◆ **Task prompt**
Go through the listing below and output exactly the line with "W -7.851 13.651 8.894", the line with "S -3.161 7.303 10.448", and each line between; omit the rest.

◆ **Extracted data**
S 9.492 12.775 10.903
S 4.717 15.536 10.88
S 7.883 15.536 10.861
S -4.716 15.561 10.896
S -1.571 15.557 10.882
S 1.581 15.552 10.869
S -7.759 15.461 11.028
H -8.959 16.156 11.26

A slab (HS72TiW35, charge +1, net moment 2 μB), relaxed in HSE06:
109
Lattice="18.9535 0 0 -9.4768 16.4142 0 0 0 19" pbc="T T F"
S 3.17 1.83 7.332
S 6.323 1.824 7.332
S 9.473 1.825 7.331
S 12.628 1.826 7.338
S 15.791 1.827 7.346
S 0 1.867 7.347
S -1.583 4.591 7.329
S 1.589 4.575 7.335
S 4.741 4.563 7.332
S 7.898 4.559 7.329
S 11.052 4.558 7.331
S 14.208 4.565 7.33
S -3.16 7.301 7.329
S 0.002 7.304 7.329
S 3.16 7.3 7.328
S 6.317 7.291 7.331
S 9.474 7.292 7.331
S 12.635 7.294 7.328
S -4.734 10.026 7.329
S -1.576 10.032 7.328
S 1.578 10.03 7.33
S 4.731 10.021 7.334
S 7.895 10.023 7.338
S 11.057 10.021 7.33
S -6.292 12.747 7.328
S 6.288 12.735 7.329
S -3.15 12.763 7.329
S -0.001 12.765 7.33
S 3.15 12.761 7.34
S 9.478 12.761 7.346
S -7.86 15.481 7.347
S -4.72 15.502 7.335
S -1.574 15.5 7.328
S 1.567 15.501 7.334
S 4.696 15.493 7.329
S 7.889 15.497 7.457
W 3.184 0.01 8.895
W 9.471 0.001 8.892
W 15.69 0.006 8.904
Ti 0.108 0.062 8.898
W 4.744 2.739 8.892
W 7.898 2.738 8.89
W 11.048 2.736 8.892
W 14.21 2.747 8.895
W -1.58 2.788 8.894
W 1.6 2.751 8.895
W 0.002 5.487 8.891
W 3.165 5.485 8.891
W 6.321 5.47 8.89
W 9.475 5.47 8.889
W 12.631 5.474 8.889
W 15.785 5.481 8.89
W -4.739 8.206 8.888
W -1.579 8.213 8.889
W 1.581 8.209 8.89
W 4.737 8.201 8.892
W 7.894 8.199 8.892
W 11.057 8.201 8.889
W -3.153 10.94 8.889
W 0 10.942 8.89
W 3.153 10.934 8.894
W 6.305 10.924 8.899
W 9.484 10.932 8.895
W 12.639 10.929 8.89
W 7.85 13.584 8.904
W -7.851 13.651 8.894
W -4.724 13.671 8.891
W -1.577 13.678 8.89
W 1.569 13.677 8.894
W 4.728 13.672 8.901
W -3.143 16.412 8.891
W 3.137 16.412 8.9
S 7.882 15.493 10.339
S 6.324 1.824 10.45
S 15.787 1.843 10.449
S 0.001 1.877 10.448
S 1.589 4.579 10.449
S 4.742 4.564 10.45
S 11.052 4.561 10.449
S -3.161 7.303 10.448
S 9.476 7.29 10.449
S 12.635 7.295 10.449
S -4.732 10.025 10.448
S 9.489 12.751 10.449
S -7.851 15.476 10.448
S -4.716 15.501 10.449
S 3.174 1.832 10.455
S 9.471 1.826 10.452
S 12.623 1.832 10.453
S -1.584 4.596 10.455
S 7.898 4.56 10.45
S 14.206 4.571 10.452
S 0 7.306 10.451
S 3.159 7.3 10.454
S 6.317 7.289 10.452
S -1.578 10.031 10.45
S 1.574 10.028 10.452
S 4.726 10.014 10.456
S 7.898 10.016 10.453
S 11.062 10.017 10.452
S -6.288 12.744 10.455
S 6.28 12.726 10.476
S -3.149 12.761 10.451
S -0.005 12.763 10.452
S 3.144 12.757 10.453
S -1.575 15.499 10.454
S 1.559 15.499 10.456
S 4.685 15.489 10.476
H 7.7 15.385 11.672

◆ **Completed exercise**
W -7.851 13.651 8.894
W -4.724 13.671 8.891
W -1.577 13.678 8.89
W 1.569 13.677 8.894
W 4.728 13.672 8.901
W -3.143 16.412 8.891
W 3.137 16.412 8.9
S 7.882 15.493 10.339
S 6.324 1.824 10.45
S 15.787 1.843 10.449
S 0.001 1.877 10.448
S 1.589 4.579 10.449
S 4.742 4.564 10.45
S 11.052 4.561 10.449
S -3.161 7.303 10.448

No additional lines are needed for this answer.